• Activity
Retype the full listing without altering anything.

• Data provided

Simulation summary

the gas-phase dissociative electron attachment e⁻ + ZnMe(CF3) → Zn(CF3) + CH3⁻ was studied in PBE0-D3(BJ)//ωB97X-D3(BJ) (remark: not checked against measurements), where its thermochemical threshold E_th(0 K) equals 3.12 eV.

P42/mnm SnO2 containing 5.7×10²⁰ Ce atoms/cm³ in place of 2.08% of the Sn atoms (periodic array of neutral dopants, at the undoped r2SCAN lattice, no spin-orbit coupling) was studied in TASK on r2SCAN geometries (remark: not checked against measurements), where its valence-band shift ΔE_v relative to the undoped crystal, aligned at the host cores equals -0.006 eV, its spectral weight P_Km(k) of the valence band edge state equals 99 %, its percentage contribution of cerium to the valence band maximum (VBM) equals 0.0 %, its CBM energy of the doped crystal relative to the pristine CBM, after alignment at the host cores equals 0.122 eV, its Bloch spectral weight of the CB edge equals 95 % and its Ce share of the CB edge equals 0.1 %.

Within HSE06 on r2SCAN geometries, selenium on a carbon site at a coherent twin boundary (CTB) on (111) in C (space group Fd-3m, #227) (charge 0) (remark: not checked against measurements; a lower structure may be missing) is found to have a ΔE_seg (site adjacent to the fault plane, nearest position, negative = segregation favored) of -0.429 eV.

outward hopping of H at the Al termination of Al3Ta(110) (the most weakly bound atom of an adsorbed layer of 10.0 H atoms/nm² (7 per cell), with the others left on the surface, from its most stable site up to 2.15 Å deep to that on the surface) was studied in BEEF-vdW on rescaled rev-vdW-DF2 geometries (remark: not checked against measurements), where its overall classical barrier height (ZPE excluded) equals 0.21 eV.

a substitutional S atom in the top layer of Pt(111) (S relaxes off the site) was studied in rev-vdW-DF2 (remark: this method missed its lab check on pure metals; metastable, as the impurity lies lower away from the site), where its S_Pt defect formation energy with chemical potentials from gas-phase H2S minus H2 for S and the elemental solid for Pt equals -0.51 eV and its E_segr from a like site at 4.6 Å depth to this site (negative if exothermic) equals -1.31 eV.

• Problem solution
Simulation summary

the gas-phase dissociative electron attachment e⁻ + ZnMe(CF3) → Zn(CF3) + CH3⁻ was studied in PBE0-D3(BJ)//ωB97X-D3(BJ) (remark: not checked against measurements), where its thermochemical threshold E_th(0 K) equals 3.12 eV.

P42/mnm SnO2 containing 5.7×10²⁰ Ce atoms/cm³ in place of 2.08% of the Sn atoms (periodic array of neutral dopants, at the undoped r2SCAN lattice, no spin-orbit coupling) was studied in TASK on r2SCAN geometries (remark: not checked against measurements), where its valence-band shift ΔE_v relative to the undoped crystal, aligned at the host cores equals -0.006 eV, its spectral weight P_Km(k) of the valence band edge state equals 99 %, its percentage contribution of cerium to the valence band maximum (VBM) equals 0.0 %, its CBM energy of the doped crystal relative to the pristine CBM, after alignment at the host cores equals 0.122 eV, its Bloch spectral weight of the CB edge equals 95 % and its Ce share of the CB edge equals 0.1 %.

Within HSE06 on r2SCAN geometries, selenium on a carbon site at a coherent twin boundary (CTB) on (111) in C (space group Fd-3m, #227) (charge 0) (remark: not checked against measurements; a lower structure may be missing) is found to have a ΔE_seg (site adjacent to the fault plane, nearest position, negative = segregation favored) of -0.429 eV.

outward hopping of H at the Al termination of Al3Ta(110) (the most weakly bound atom of an adsorbed layer of 10.0 H atoms/nm² (7 per cell), with the others left on the surface, from its most stable site up to 2.15 Å deep to that on the surface) was studied in BEEF-vdW on rescaled rev-vdW-DF2 geometries (remark: not checked against measurements), where its overall classical barrier height (ZPE excluded) equals 0.21 eV.

a substitutional S atom in the top layer of Pt(111) (S relaxes off the site) was studied in rev-vdW-DF2 (remark: this method missed its lab check on pure metals; metastable, as the impurity lies lower away from the site), where its S_Pt defect formation energy with chemical potentials from gas-phase H2S minus H2 for S and the elemental solid for Pt equals -0.51 eV and its E_segr from a like site at 4.6 Å depth to this site (negative if exothermic) equals -1.31 eV.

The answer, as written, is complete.